• **ACTIVITY**
The lines to reproduce from the material below are those from the one containing "EuMn7O12 (space group" through the one containing "In2AsP(001) covered by", both included; write them out exactly and add nothing.
··· DATASET ENTRIES ···
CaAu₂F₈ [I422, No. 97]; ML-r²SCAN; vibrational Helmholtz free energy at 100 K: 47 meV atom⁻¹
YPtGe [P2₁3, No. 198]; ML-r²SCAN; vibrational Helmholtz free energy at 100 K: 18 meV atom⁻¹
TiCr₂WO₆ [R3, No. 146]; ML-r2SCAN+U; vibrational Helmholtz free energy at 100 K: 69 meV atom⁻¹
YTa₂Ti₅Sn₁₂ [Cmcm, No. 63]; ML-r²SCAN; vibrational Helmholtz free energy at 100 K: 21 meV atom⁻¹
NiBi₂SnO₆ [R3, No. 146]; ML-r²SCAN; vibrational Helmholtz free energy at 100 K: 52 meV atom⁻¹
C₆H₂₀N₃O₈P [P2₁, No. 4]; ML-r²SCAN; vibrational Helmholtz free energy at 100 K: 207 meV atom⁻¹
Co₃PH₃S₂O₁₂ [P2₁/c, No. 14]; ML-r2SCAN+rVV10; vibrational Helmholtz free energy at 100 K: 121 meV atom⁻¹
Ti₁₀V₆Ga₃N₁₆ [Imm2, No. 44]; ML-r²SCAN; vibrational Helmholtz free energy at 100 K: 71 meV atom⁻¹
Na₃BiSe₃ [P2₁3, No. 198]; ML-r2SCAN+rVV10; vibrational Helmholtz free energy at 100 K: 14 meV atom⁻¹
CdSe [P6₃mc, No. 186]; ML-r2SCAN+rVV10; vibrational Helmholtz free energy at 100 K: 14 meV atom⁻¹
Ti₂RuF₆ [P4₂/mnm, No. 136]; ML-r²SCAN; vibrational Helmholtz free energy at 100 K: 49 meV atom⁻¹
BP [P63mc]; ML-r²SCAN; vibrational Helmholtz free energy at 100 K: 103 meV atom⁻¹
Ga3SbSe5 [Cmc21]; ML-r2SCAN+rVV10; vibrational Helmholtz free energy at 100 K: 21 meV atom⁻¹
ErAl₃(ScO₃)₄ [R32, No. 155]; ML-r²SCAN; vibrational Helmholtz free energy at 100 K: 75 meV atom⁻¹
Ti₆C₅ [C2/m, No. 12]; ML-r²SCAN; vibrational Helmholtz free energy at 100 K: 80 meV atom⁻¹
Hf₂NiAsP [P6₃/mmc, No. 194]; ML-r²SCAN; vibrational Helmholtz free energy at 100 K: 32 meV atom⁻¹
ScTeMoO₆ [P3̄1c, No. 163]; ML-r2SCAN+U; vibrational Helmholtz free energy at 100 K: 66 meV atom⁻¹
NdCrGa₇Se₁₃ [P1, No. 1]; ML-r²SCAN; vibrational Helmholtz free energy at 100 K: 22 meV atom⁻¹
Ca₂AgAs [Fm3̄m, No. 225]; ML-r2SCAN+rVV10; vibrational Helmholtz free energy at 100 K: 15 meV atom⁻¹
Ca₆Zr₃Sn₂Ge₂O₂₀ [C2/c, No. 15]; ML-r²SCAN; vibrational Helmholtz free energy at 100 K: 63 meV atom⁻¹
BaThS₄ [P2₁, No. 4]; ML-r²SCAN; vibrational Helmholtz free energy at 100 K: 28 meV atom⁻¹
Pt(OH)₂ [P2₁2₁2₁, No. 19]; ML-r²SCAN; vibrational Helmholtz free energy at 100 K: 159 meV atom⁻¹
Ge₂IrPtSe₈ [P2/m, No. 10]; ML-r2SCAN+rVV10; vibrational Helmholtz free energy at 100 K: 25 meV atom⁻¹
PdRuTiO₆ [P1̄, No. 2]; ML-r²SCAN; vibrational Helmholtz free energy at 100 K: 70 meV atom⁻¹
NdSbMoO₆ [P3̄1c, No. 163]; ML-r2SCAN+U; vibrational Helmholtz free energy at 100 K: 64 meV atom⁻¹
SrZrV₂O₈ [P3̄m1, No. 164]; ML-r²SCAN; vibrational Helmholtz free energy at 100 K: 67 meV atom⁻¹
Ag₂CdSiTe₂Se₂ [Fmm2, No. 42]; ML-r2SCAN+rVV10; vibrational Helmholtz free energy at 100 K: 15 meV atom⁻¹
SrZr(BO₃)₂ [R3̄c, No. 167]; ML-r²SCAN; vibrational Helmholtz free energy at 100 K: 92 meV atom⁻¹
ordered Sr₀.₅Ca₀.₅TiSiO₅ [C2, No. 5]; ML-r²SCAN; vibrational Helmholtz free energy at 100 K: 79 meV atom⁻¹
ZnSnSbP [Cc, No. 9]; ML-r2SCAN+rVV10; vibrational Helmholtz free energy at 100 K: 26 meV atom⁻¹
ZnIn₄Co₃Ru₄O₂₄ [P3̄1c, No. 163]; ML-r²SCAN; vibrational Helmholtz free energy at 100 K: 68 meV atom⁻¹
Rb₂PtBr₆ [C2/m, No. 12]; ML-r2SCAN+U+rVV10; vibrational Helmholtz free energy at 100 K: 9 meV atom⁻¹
···
··· DATASET ENTRIES ···
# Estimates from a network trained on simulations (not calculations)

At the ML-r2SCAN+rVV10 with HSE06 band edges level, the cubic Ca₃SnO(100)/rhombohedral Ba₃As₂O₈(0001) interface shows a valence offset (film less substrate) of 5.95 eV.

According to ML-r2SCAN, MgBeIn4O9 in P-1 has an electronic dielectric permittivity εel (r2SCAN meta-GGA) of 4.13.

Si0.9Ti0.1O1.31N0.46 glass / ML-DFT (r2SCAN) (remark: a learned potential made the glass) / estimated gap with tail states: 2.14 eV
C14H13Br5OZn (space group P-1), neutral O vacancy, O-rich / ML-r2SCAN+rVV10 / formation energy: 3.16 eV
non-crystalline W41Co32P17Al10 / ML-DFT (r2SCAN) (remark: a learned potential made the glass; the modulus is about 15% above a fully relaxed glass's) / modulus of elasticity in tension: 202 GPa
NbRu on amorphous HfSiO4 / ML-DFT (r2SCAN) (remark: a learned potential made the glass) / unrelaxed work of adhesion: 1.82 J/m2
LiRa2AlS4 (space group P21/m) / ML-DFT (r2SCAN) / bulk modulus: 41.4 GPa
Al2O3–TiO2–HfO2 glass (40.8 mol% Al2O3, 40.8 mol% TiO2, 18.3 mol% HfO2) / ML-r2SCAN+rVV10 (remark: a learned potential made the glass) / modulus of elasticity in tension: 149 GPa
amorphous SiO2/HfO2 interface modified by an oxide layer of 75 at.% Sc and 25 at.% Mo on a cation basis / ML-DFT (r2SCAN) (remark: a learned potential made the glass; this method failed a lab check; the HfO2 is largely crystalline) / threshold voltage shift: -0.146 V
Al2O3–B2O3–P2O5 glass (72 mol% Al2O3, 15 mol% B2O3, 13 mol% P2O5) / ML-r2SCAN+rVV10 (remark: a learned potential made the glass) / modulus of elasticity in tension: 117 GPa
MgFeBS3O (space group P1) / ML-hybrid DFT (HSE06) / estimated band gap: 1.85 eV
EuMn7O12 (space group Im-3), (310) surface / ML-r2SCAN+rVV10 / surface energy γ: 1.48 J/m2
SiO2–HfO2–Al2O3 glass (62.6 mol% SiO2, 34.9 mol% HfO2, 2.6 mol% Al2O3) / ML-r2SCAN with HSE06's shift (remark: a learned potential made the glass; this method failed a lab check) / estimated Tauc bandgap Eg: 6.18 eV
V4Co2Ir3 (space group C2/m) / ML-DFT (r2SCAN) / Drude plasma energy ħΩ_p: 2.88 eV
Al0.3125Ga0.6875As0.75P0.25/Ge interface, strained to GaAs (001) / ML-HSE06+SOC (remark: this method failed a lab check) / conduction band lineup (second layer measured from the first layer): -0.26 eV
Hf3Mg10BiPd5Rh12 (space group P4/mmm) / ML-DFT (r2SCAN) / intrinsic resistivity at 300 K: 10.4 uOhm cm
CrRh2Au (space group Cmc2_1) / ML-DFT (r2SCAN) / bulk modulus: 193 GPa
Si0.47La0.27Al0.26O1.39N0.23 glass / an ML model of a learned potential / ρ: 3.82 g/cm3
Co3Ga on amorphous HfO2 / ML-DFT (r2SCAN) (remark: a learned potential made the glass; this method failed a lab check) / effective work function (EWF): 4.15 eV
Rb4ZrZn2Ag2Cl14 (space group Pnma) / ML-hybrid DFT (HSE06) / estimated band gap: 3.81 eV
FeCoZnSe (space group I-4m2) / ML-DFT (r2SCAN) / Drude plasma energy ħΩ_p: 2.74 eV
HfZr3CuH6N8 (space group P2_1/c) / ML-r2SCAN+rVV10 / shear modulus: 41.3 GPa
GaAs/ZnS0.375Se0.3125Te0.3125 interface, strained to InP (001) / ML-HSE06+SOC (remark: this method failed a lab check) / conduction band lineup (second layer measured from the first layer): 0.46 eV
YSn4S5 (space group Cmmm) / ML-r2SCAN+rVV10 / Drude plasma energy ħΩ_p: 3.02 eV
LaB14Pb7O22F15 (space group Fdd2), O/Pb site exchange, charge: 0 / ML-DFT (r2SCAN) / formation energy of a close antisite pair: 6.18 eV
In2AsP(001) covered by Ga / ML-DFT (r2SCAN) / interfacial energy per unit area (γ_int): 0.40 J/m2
···
··· DATASET ENTRIES ···
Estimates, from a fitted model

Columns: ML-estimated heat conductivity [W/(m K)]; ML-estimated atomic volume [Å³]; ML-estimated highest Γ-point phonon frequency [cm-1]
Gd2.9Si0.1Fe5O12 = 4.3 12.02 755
···
• **OUTPUT BELOW**
EuMn7O12 (space group Im-3), (310) surface / ML-r2SCAN+rVV10 / surface energy γ: 1.48 J/m2
SiO2–HfO2–Al2O3 glass (62.6 mol% SiO2, 34.9 mol% HfO2, 2.6 mol% Al2O3) / ML-r2SCAN with HSE06's shift (remark: a learned potential made the glass; this method failed a lab check) / estimated Tauc bandgap Eg: 6.18 eV
V4Co2Ir3 (space group C2/m) / ML-DFT (r2SCAN) / Drude plasma energy ħΩ_p: 2.88 eV
Al0.3125Ga0.6875As0.75P0.25/Ge interface, strained to GaAs (001) / ML-HSE06+SOC (remark: this method failed a lab check) / conduction band lineup (second layer measured from the first layer): -0.26 eV
Hf3Mg10BiPd5Rh12 (space group P4/mmm) / ML-DFT (r2SCAN) / intrinsic resistivity at 300 K: 10.4 uOhm cm
CrRh2Au (space group Cmc2_1) / ML-DFT (r2SCAN) / bulk modulus: 193 GPa
Si0.47La0.27Al0.26O1.39N0.23 glass / an ML model of a learned potential / ρ: 3.82 g/cm3
Co3Ga on amorphous HfO2 / ML-DFT (r2SCAN) (remark: a learned potential made the glass; this method failed a lab check) / effective work function (EWF): 4.15 eV
Rb4ZrZn2Ag2Cl14 (space group Pnma) / ML-hybrid DFT (HSE06) / estimated band gap: 3.81 eV
FeCoZnSe (space group I-4m2) / ML-DFT (r2SCAN) / Drude plasma energy ħΩ_p: 2.74 eV
HfZr3CuH6N8 (space group P2_1/c) / ML-r2SCAN+rVV10 / shear modulus: 41.3 GPa
GaAs/ZnS0.375Se0.3125Te0.3125 interface, strained to InP (001) / ML-HSE06+SOC (remark: this method failed a lab check) / conduction band lineup (second layer measured from the first layer): 0.46 eV
YSn4S5 (space group Cmmm) / ML-r2SCAN+rVV10 / Drude plasma energy ħΩ_p: 3.02 eV
LaB14Pb7O22F15 (space group Fdd2), O/Pb site exchange, charge: 0 / ML-DFT (r2SCAN) / formation energy of a close antisite pair: 6.18 eV
In2AsP(001) covered by Ga / ML-DFT (r2SCAN) / interfacial energy per unit area (γ_int): 0.40 J/m2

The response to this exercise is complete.